> [WORK TASK]
Nothing but the line containing "function φ 3.8 eV |" and the lines after it in the entries below should appear, each repeated exactly.

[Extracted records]
----

# Neural-network predictions for materials that may not exist (not calculations)

| crystal | symmetry | case | functional | remark | result |
|---|---|---|---|---|---|
| NiB on Si(001), with segregated Sn | - | - | ML-DFT-r2SCAN | - | interface energy 0.7 J m-2 |
| junction between In<sub>x</sub>Ga<sub>1−x</sub>As (x = 0.6875) and ZnSe on InP(001) | - | - | ML-HSE06+SOC | this method failed a lab check | barrier height for electrons going from In<sub>0.6875</sub>Ga<sub>0.3125</sub>As to ZnSe 0.7 eV |
| Nb5Mn2 | I4/mmm | (001) surface | ML-DFT-r2SCAN | - | work function φ 3.8 eV |
| rhombohedral CaPbAlNbO<sub>6</sub> | R3 | - | ML-DFT-r2SCAN | - | m<sub>e</sub>* 1.4 mₑ |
compound & space group & functional & zero-frequency electronic refractive index \\
\hline
NbThSr₃Sb₂N₃ & #2 & ML-r²SCAN shifted to the HSE06 gap with spin–orbit coupling & 3.17 \\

----

> [RESULT]
| Nb5Mn2 | I4/mmm | (001) surface | ML-DFT-r2SCAN | - | work function φ 3.8 eV |
| rhombohedral CaPbAlNbO<sub>6</sub> | R3 | - | ML-DFT-r2SCAN | - | m<sub>e</sub>* 1.4 mₑ |
compound & space group & functional & zero-frequency electronic refractive index \\
\hline
NbThSr₃Sb₂N₃ & #2 & ML-r²SCAN shifted to the HSE06 gap with spin–orbit coupling & 3.17 \\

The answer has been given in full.